Lines holding the string "vacancy" in the listing below are to be copied.

....

Simulation summary

ZrTiGe2 in R-3m, (11-20) surface, 5.7 Å film; PBE; mean density of states in a window of roughly ±0.2 eV centred on EF: 0.790 states/eV per atom
tetragonal VBiO₄(100) in P4/nbm, No. 125, 5.6-Å-thick slab; r2SCAN+rVV10; surface formation energy: 0.36 J m⁻²
Ti4Ru5Ni in P4/mmm, Fe substituting for Ru (next to 4 Ni, 6 Ru and 4 Ti), 20% Fe; PBEsol; lattice parameter a: 3.040 angstrom; lattice parameter c: 14.62 angstrom; mean distance between the dopant and its 14 nearest neighbours: 2.701 angstrom; volume change per atom: -1.655 %
orthorhombic PdPtGeSi(100) in Pmn2₁, No. 31, 3.6-Å-thick slab; PBE; electron work function: 4.78 eV
trigonal ordered CdS₀.₁₂₅Se₀.₅Te₀.₃₇₅ in P3m1, No. 156, gold-on-cadmium substitution (site 7 of 8), 4.17% Au doping; PBE+D3(BJ); calculated energy gap between occupied and unoccupied states: 0.000 eV
orthorhombic LiBC₅ in Amm2, No. 38; PET-MAD-S 1.6 (machine-learned potential); formation energy from the elements: -0.22 eV atom⁻¹
CuPt-ordered In₀.₅Ga₀.₅As(11-20) in R3m, No. 160, 10.4-Å-thick slab; PBEsol+D3 (remark: doubtful: it includes the strain energy of another functional's geometry); surface formation energy: 0.76 J m⁻²
ordered YCI₀.₅Br₀.₅, neutral yttrium vacancy (site 1 of 2) in a sheet, 24-atom supercell; PBE; mean density of states in a window of roughly ±0.4 eV centred on EF: 0.220 states/eV per atom
HfZrS3Se in Pm, sheet, 2 layers; PET-MAD-S 1.6+D3(BJ) (machine-learned potential); cleavage energy Ecl: 0.35 J m⁻²
TaW3Se8 in P-6m2, neutral W vacancy (site 1 of 2), 36-atom cell; rev-vdW-DF2; mean density of states in a window of roughly ±0.4 eV centred on EF: 0.442 states/eV per atom
rhombohedral AgLi₃PCl(11-20) in R3m, No. 160, 14.2-Å-thick slab; r²SCAN; VBM depth below vacuum: 4.46 eV
In2AlSb2As in P3m1, (11-20) surface, 8.9 Å film; PBEsol; conduction band minimum below the vacuum level: 3.97 eV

DFT results

Sn2Ge5C (space group Cmm2), +1.6% biaxial strain in the (100) plane | DFT (r2SCAN) | longest Ge–X distance (X = first-shell neighbor): 2.618 Å | perpendicular strain ε⊥ along the (100) normal: -0.926 %
Y₂Ge₂O₇ (yttrium pyrogermanate) (space group C2/m, no. 12), (001) in-plane biaxial strain of -1% | hybrid DFT (HSE06) | longest Ge–X distance (X = first-shell neighbor): 1.748 Å | perpendicular strain ε⊥ along the (001) normal: 1.124 %
titanite-type CaGe₂O₅ (space group C2/c, no. 15), -3% axial strain in the [010] direction | DFT (r2SCAN) | longest Ge–X distance (X = first-shell neighbor): 1.946 Å | mean ε_trans: 0.920 %
GeTe2 (space group P21/c), at 1.5 GPa | r2SCAN+D3(BJ) | longest Ge–X distance (X = first-shell neighbor): 2.618 Å | volume strain εV: -8.263 %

....

#### SOLUTION TO THE PROBLEM
ordered YCI₀.₅Br₀.₅, neutral yttrium vacancy (site 1 of 2) in a sheet, 24-atom supercell; PBE; mean density of states in a window of roughly ±0.4 eV centred on EF: 0.220 states/eV per atom
TaW3Se8 in P-6m2, neutral W vacancy (site 1 of 2), 36-atom cell; rev-vdW-DF2; mean density of states in a window of roughly ±0.4 eV centred on EF: 0.442 states/eV per atom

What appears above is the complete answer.